# Task details
Search the data below for the word "atoms" and copy each line that holds it.

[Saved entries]
★ ★ ★ ★

Relaxed structures from a DFT study of interstitial H in amorphous InGaZnO4 of low density (5.53 g/cm³)

They can include metastable forms and reference structures, such as a clean host or a free molecule. Learned potentials proposed many of the starting structures, and made any amorphous part.

A periodic cell (24 Ga, 1 H, 24 In, 96 O and 24 Zn atoms, charge -1), relaxed in HSE06:
169
Lattice="13.157 0 0 0 13.157 0 0 0 13.157" pbc="T T T"
O 8.039 12.224 0.018
O 0.265 9.685 0.055
O 10.476 9.757 0.204
Zn 3.641 12.91 0.285
In 4.794 8.531 0.4
Zn 0.414 13.06 0.394
In 8.23 3.308 0.474
O 3.494 1.651 0.623
O 6.702 1.887 0.583
Zn 5.115 2.91 0.567
O 2.585 4.845 0.617
Ga 9.541 13.12 0.689
In 2.203 10.275 0.83
O 10.776 6.806 0.901
In 6.721 6.189 1.049
In 6.299 11.462 0.956
Zn 9.441 8.255 1.079
Ga 12.016 10.226 1.171
O 3.103 8.54 1.506
O 4.082 11.456 1.485
O 5.662 4.498 1.617
In 10.645 4.737 1.634
O 0.662 6.35 1.595
O 12.439 11.973 1.576
Ga 0.151 2.425 1.794
O 11.61 2.876 1.987
O 5.795 7.845 2.16
O 1.079 0.883 2.286
Ga 1.959 5.308 2.344
O 9.807 0.281 2.401
Zn 2.771 1.967 2.411
Zn 12.279 7.202 2.366
O 8.024 6.285 2.603
O 1.428 3.507 2.697
O 9.045 3.671 2.717
O 11.869 9.102 2.66
O 1.421 10.694 2.695
O 6.762 11.066 2.834
O 9.051 8.92 2.872
Zn 10.168 2.079 3.023
O 3.504 5.832 3.23
O 4.249 2.836 3.314
Ga 4.863 4.568 3.261
O 11.571 5.592 3.316
In 3.977 8.027 3.351
Zn 3.71 11.845 3.401
In 0.352 12.371 3.397
In 7.404 8.026 3.696
O 4.989 0.126 3.898
Ga 10.501 9.375 3.917
In 8.194 4.986 4.196
O 1.997 7.987 4.177
Ga 6.55 12.256 4.155
Zn 9.901 12.684 4.192
Ga 1.804 9.828 4.275
O 3.663 10.054 4.289
O 2.203 12.57 4.485
Ga 4.644 1.726 4.743
O 5.956 4.973 4.697
Zn 1.553 3.275 4.841
Ga 12.345 4.829 4.785
O 5.601 8.191 4.847
O 10.11 10.91 4.831
O 12.144 13.045 4.811
O 8.001 13.147 4.792
O 10.205 1.593 4.901
O 1.074 5.223 4.873
O 12.776 3.001 5.087
O 8.33 6.836 5.256
O 0.492 10.426 5.336
O 11.021 8.472 5.446
O 2.892 2.013 5.468
Ga 1.824 6.795 5.554
In 8.32 1.771 5.745
Zn 4.976 9.891 5.727
O 6.151 11.341 5.686
Ga 11.871 1.525 5.793
O 6.02 2.14 5.827
Zn 5.359 6.541 5.769
O 8.288 3.809 5.888
Ga 2.22 0.361 6.018
O 11.527 5.55 6.226
O 3.477 6.517 6.325
Zn 12.691 9.06 6.327
Zn 12.831 11.924 6.32
In 9.984 7.025 6.542
O 0.646 7.564 6.72
Zn 10.074 10.326 6.684
In 6.431 3.913 6.809
O 0.598 0.404 6.878
Zn 7.114 12.325 6.945
O 11.893 10.655 7.448
O 11.282 1.6 7.536
O 8.159 0.833 7.589
O 5.867 5.802 7.572
O 4.406 10.232 7.621
O 3.081 13.101 7.619
In 12.928 5.981 7.78
O 8.512 11.228 7.802
O 6.776 8.456 7.949
O 9.492 8.799 7.853
O 8.879 5.946 8.056
In 3.579 6.036 8.322
Ga 4.327 11.958 8.29
Ga 7.275 6.704 8.418
O 11.311 7.028 8.516
O 5.903 12.869 8.45
O 1.583 5.583 8.572
Zn 9.308 12.832 8.624
Ga 12.067 2.679 8.747
O 6.582 3.039 8.665
Ga 8.073 9.69 8.686
O 0.747 2.551 8.822
Ga 5.195 9.052 8.757
In 1.474 0.648 8.913
O 11.827 4.488 8.87
Ga 6.902 1.232 9.012
Ga 10.32 5.512 9.21
Zn 12.233 11.283 9.233
O 3.86 4.312 9.371
O 3.984 7.835 9.402
Zn 10.594 8.479 9.512
Zn 1.859 3.96 9.56
O 0.618 12.199 9.824
O 10.586 12.226 9.889
O 6.243 9.863 10.043
O 3.772 11.732 10.078
O 9.334 4.179 10.154
O 8.267 0.617 10.272
O 7.168 6.838 10.252
In 5.525 3.626 10.4
O 8.907 9.551 10.447
O 11.473 2.304 10.522
H 9.984 3.553 10.506
O 1.462 9.332 10.549
O 11.742 9.721 10.549
O 2.629 1.299 10.644
O 5.793 1.519 10.639
Zn 4.279 0.374 10.73
O 10.12 6.602 10.905
Ga 2.905 8.249 10.878
Zn 1.956 11.303 10.857
In 10.251 0.816 11.098
Zn 5.073 10.804 11.345
O 1.128 4.046 11.422
In 8.325 5.572 11.49
In 7.327 8.581 11.45
Ga 13.121 8.985 11.538
In 10.203 10.817 11.586
O 2.627 6.635 11.702
O 12.832 7.197 11.775
Zn 12.533 3.18 11.85
O 6.902 4.189 11.892
O 3.682 9.496 12.023
In 7.126 0.69 12.103
O 4.2 3.742 12.09
In 2.354 2.576 12.257
Ga 11.259 6.424 12.318
O 5.328 12.522 12.366
Ga 3.848 5.497 12.579
O 10.792 12.56 12.574
In 0.914 5.765 12.707
O 9.227 1.561 12.814
O 11.956 4.768 12.84
O 5.234 6.657 12.756
O 6.304 9.77 12.847
O 1.945 12.046 12.777
O 8.094 7.318 12.948
O 0.399 1.929 13.114

A periodic cell (24 Ga, 24 In, 96 O and 24 Zn atoms), relaxed in r2SCAN:
168
Lattice="13.157 0 0 0 13.157 0 0 0 13.157" pbc="T T T"
O 10.542 9.837 0.114
O 8.583 4.795 0.239
O 7.968 12.235 0.179
Zn 3.64 12.968 0.343
In 4.866 8.408 0.414
Zn 0.427 13.111 0.356
O 2.661 4.716 0.459
O 3.4 1.714 0.582
O 6.453 1.766 0.613
Zn 4.971 2.941 0.593
In 2.287 10.252 0.728
Ga 9.526 13.124 0.731
O 10.841 6.934 0.929
Zn 9.479 8.39 0.997
In 8.012 2.969 1.078
In 6.962 6.164 1.094
Ga 12.069 10.258 1.108
In 6.272 11.4 1.089
O 0.761 6.364 1.477
O 3.166 8.517 1.517
O 4.092 11.488 1.496
O 12.414 12.03 1.508
In 10.533 4.879 1.57
Ga 0.099 2.5 1.73
O 5.951 4.358 1.655
O 11.541 2.966 1.873
Ga 2.037 5.274 2.183
O 5.855 7.744 2.201
O 1.007 0.942 2.253
Zn 12.373 7.221 2.306
O 9.737 0.384 2.441
Zn 2.694 1.969 2.43
O 11.957 9.131 2.612
O 1.443 10.705 2.574
O 1.396 3.557 2.661
O 8.223 6.354 2.693
O 9.039 3.629 2.775
O 9.094 9.02 2.799
O 6.671 10.856 2.992
Zn 10.344 2.123 3.1
O 3.562 5.779 3.094
O 4.288 2.813 3.166
Ga 4.943 4.548 3.219
O 11.644 5.595 3.215
In 0.342 12.354 3.335
In 3.995 7.99 3.369
Zn 3.695 11.808 3.398
In 7.42 8.187 3.673
O 5.02 0.088 3.843
Ga 10.56 9.396 3.85
O 1.917 7.92 4.045
Ga 1.744 9.767 4.132
Ga 6.521 12.165 4.234
Zn 9.896 12.692 4.176
In 8.18 5.102 4.296
O 3.595 10.025 4.291
O 2.208 12.615 4.391
Ga 4.67 1.718 4.63
Ga 12.287 4.813 4.732
O 5.94 5.017 4.706
O 12.121 13.033 4.747
Zn 1.511 3.28 4.844
O 10.159 10.931 4.769
O 7.99 13.071 4.845
O 10.186 1.61 4.939
O 5.58 8.247 4.86
O 1 5.175 5.019
O 12.717 2.966 5.058
O 0.437 10.446 5.167
O 8.204 6.989 5.317
O 2.916 2.044 5.352
O 10.995 8.508 5.419
Ga 1.741 6.816 5.496
In 8.242 1.782 5.689
O 6.034 2.191 5.71
Zn 4.897 9.899 5.749
Ga 11.88 1.45 5.777
Zn 5.381 6.614 5.801
O 6.052 11.382 5.812
Ga 2.273 0.386 5.932
O 8.277 3.836 5.908
O 11.372 5.593 6.082
O 3.424 6.6 6.233
Zn 12.688 9.104 6.26
Zn 12.895 11.943 6.252
In 9.901 7.091 6.557
Zn 10.186 10.343 6.617
O 0.55 7.567 6.659
O 0.637 0.448 6.774
In 6.385 3.957 6.806
Zn 7.234 12.307 6.963
O 11.989 10.703 7.4
O 3.162 13.141 7.536
O 8.229 0.906 7.599
O 11.252 1.233 7.557
O 5.776 5.854 7.602
In 12.783 5.922 7.648
O 4.363 10.212 7.642
O 8.723 11.303 7.709
O 8.716 5.859 7.935
O 9.661 8.813 7.887
O 6.876 8.523 8.047
In 3.39 6.151 8.239
Ga 4.384 11.963 8.258
Zn 9.756 13.059 8.278
O 11.634 4.205 8.45
Ga 7.21 6.7 8.498
O 5.991 12.805 8.455
O 6.36 2.926 8.604
O 11.15 6.76 8.583
Ga 8.255 9.765 8.614
O 0.702 2.526 8.664
Ga 12.018 2.458 8.717
O 1.371 5.811 8.682
In 1.577 0.693 8.825
Ga 5.229 9.081 8.776
O 3.491 4.234 8.944
Ga 6.97 1.173 9.032
Ga 10.145 5.169 8.983
Zn 12.257 11.377 9.187
Zn 1.566 4.055 9.412
O 3.995 7.832 9.38
Zn 10.635 8.313 9.605
O 0.659 12.304 9.784
O 10.634 12.351 9.832
In 4.755 3.079 9.952
O 3.729 11.747 10.037
O 6.086 9.859 10.173
O 7.139 6.83 10.338
O 8.235 0.666 10.362
O 9.371 4.311 10.361
O 8.84 9.723 10.411
O 11.772 9.764 10.441
O 2.907 1.618 10.455
O 11.671 2.127 10.515
O 1.502 9.388 10.47
O 5.773 1.419 10.637
Zn 4.256 0.255 10.839
Ga 2.919 8.284 10.84
Zn 1.934 11.332 10.817
In 10.148 0.963 11.114
O 10.093 7.106 11.112
O 1.048 4.087 11.325
In 7.342 8.68 11.442
Zn 4.991 10.789 11.441
In 8.53 5.748 11.508
Ga 13.145 9.061 11.453
In 10.244 10.905 11.471
O 2.705 6.634 11.64
O 12.915 7.264 11.702
Zn 12.392 3.286 11.817
O 4.391 3.778 11.921
In 7.084 0.626 12.142
O 3.631 9.463 12.106
In 2.291 2.672 12.228
Ga 11.313 6.611 12.325
O 5.268 12.51 12.391
Ga 3.935 5.492 12.45
O 10.7 12.653 12.541
In 0.944 5.799 12.595
O 1.976 12.126 12.724
O 11.888 4.874 12.793
O 5.369 6.525 12.808
O 6.263 9.787 12.916
O 9.098 1.615 12.962
O 8.081 7.511 13.002
O 0.369 2.002 13.059
O 0.318 9.74 13.133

★ ★ ★ ★

# Response area
A periodic cell (24 Ga, 1 H, 24 In, 96 O and 24 Zn atoms, charge -1), relaxed in HSE06:
A periodic cell (24 Ga, 24 In, 96 O and 24 Zn atoms), relaxed in r2SCAN:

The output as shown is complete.